• What to work on: Given the entries below, copy each of them out exactly.

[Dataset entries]
{"formula": "InAs–Ga0.5In0.5As heterointerface, strained to InP (110)", "xc": "ML-HSE06 + SOC", "remark": "this method failed a lab check", "ΔE_c (In0.5Ga0.5As relative to InAs) [eV]": 0.09}
{"formula": "amorphous 85.7SrO·14.3Ta2O5", "xc": "ML-r2SCAN+rVV10", "remark": "a learned potential made the glass", "energy of formation from the elements [eV atom⁻¹]": -3.17}
{"formula": "Pt3Zr3Sb4", "sg": "No. 220", "case": "substitutional Bi on the Pt site", "xc": "an ML model of the study of a defect (r2SCAN, against HSE06's band edges)", "remark": "further charges may be stable", "energy of formation of the defect with the Fermi energy at the gap centre, in the growth limit that favours it [eV]": 3.94}
{"formula": "single-layer Sb2Te3 on a TiSe2 electrode", "xc": "ML-r2SCAN+rVV10", "unrelaxed work of separation W_sep [J/m^2]": 0.27}
{"formula": "(0 6 1) AuPt2CuO6 surface", "sg": "No. 65", "xc": "ML-r2SCAN+U", "surface energy σ [J/m^2]": 1.14}
{"formula": "single-layer PtTe2 on a Pt(110) electrode", "xc": "ML-r2SCAN+rVV10", "unrelaxed work of separation W_sep [J/m^2]": 2.17}
{"formula": "Fe(100)/Na(110) interface", "xc": "ML-r2SCAN+rVV10", "remark": "this method failed a lab check", "W_sep [J/m^2]": 1.00}
{"formula": "amorphous Bi48Mg44Nb8 oxide", "xc": "ML-r2SCAN with HSE06's shift", "remark": "a learned potential made the glass; this method failed a lab check", "predicted band gap energy by the Tauc method [eV]": 3.44}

• Result of this exercise:
{"formula": "InAs–Ga0.5In0.5As heterointerface, strained to InP (110)", "xc": "ML-HSE06 + SOC", "remark": "this method failed a lab check", "ΔE_c (In0.5Ga0.5As relative to InAs) [eV]": 0.09}
{"formula": "amorphous 85.7SrO·14.3Ta2O5", "xc": "ML-r2SCAN+rVV10", "remark": "a learned potential made the glass", "energy of formation from the elements [eV atom⁻¹]": -3.17}
{"formula": "Pt3Zr3Sb4", "sg": "No. 220", "case": "substitutional Bi on the Pt site", "xc": "an ML model of the study of a defect (r2SCAN, against HSE06's band edges)", "remark": "further charges may be stable", "energy of formation of the defect with the Fermi energy at the gap centre, in the growth limit that favours it [eV]": 3.94}
{"formula": "single-layer Sb2Te3 on a TiSe2 electrode", "xc": "ML-r2SCAN+rVV10", "unrelaxed work of separation W_sep [J/m^2]": 0.27}
{"formula": "(0 6 1) AuPt2CuO6 surface", "sg": "No. 65", "xc": "ML-r2SCAN+U", "surface energy σ [J/m^2]": 1.14}
{"formula": "single-layer PtTe2 on a Pt(110) electrode", "xc": "ML-r2SCAN+rVV10", "unrelaxed work of separation W_sep [J/m^2]": 2.17}
{"formula": "Fe(100)/Na(110) interface", "xc": "ML-r2SCAN+rVV10", "remark": "this method failed a lab check", "W_sep [J/m^2]": 1.00}
{"formula": "amorphous Bi48Mg44Nb8 oxide", "xc": "ML-r2SCAN with HSE06's shift", "remark": "a learned potential made the glass; this method failed a lab check", "predicted band gap energy by the Tauc method [eV]": 3.44}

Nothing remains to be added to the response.